Task: In the listing below, locate the lines bearing the word "titanium". Copy every one of them.

= Beginning of Section =

Estimates, from a fitted model

# ML-estimated electrical resistivity [microhm-centimetres]; ML-estimated characteristic Debye temperature [K]; ML-estimated enthalpy of formation ΔH_f [eV/atom]; ML-estimated highest Γ-point phonon frequency [THz]; ML-estimated atomic volume [Å^3]
NaAs2Rh2 63 245 -0.57 8.9 18.01
hexagonal Zr5Sb3Cd (P63/mcm) 125 289 -0.82 7.9 21.7
titanium germanide TiGe 98 473 -0.68 10 16.14
intermetallic ErAu5 19.8 182 -0.43 5.6 18.69
intermetallic ErMg4Tl4 34.3 177 -0.19 6.3 24.1
tetragonal LaSiNi3 (P4mm) 70 303 -0.58 10 15.65
intermetallic Fe3Pt5 15.5 298 -0.24 6.8 14.15
intermetallic NdVPt 181 196 -0.68 6.8 19.91
titanium aluminum carbide Ti4AlC3 34.1 809 -0.89 21 12.12
intermetallic Eu0.6Ca0.4InPd 25.2 197 -0.75 5.9 23.4
intermetallic Sr3Ni 60 152 -0.05 4.4 40.3
Ni2DyP2C 82 414 -0.77 21 13.12
GdBPt3 38.1 265 -0.87 15 15.52
palladium telluride Pd17Te15 51 210 -0.42 5.1 21.1
SmGeSn 55 256 -0.72 6.1 24.1
Lu2Co3Si5 101 445 -0.71 13 14.40
CaSiPt3 41.6 239 -0.92 11 17.19
Ge5Zr2 48.3 414 -0.61 7.8 17.90
holmium hafnium sulfide HoHf2S4 107 294 -1.91 11 19.82
TmGe0.05Hg0.95 49.0 184 -0.60 3.4 23.8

= End of Section =

The completed task:
titanium germanide TiGe 98 473 -0.68 10 16.14
titanium aluminum carbide Ti4AlC3 34.1 809 -0.89 21 12.12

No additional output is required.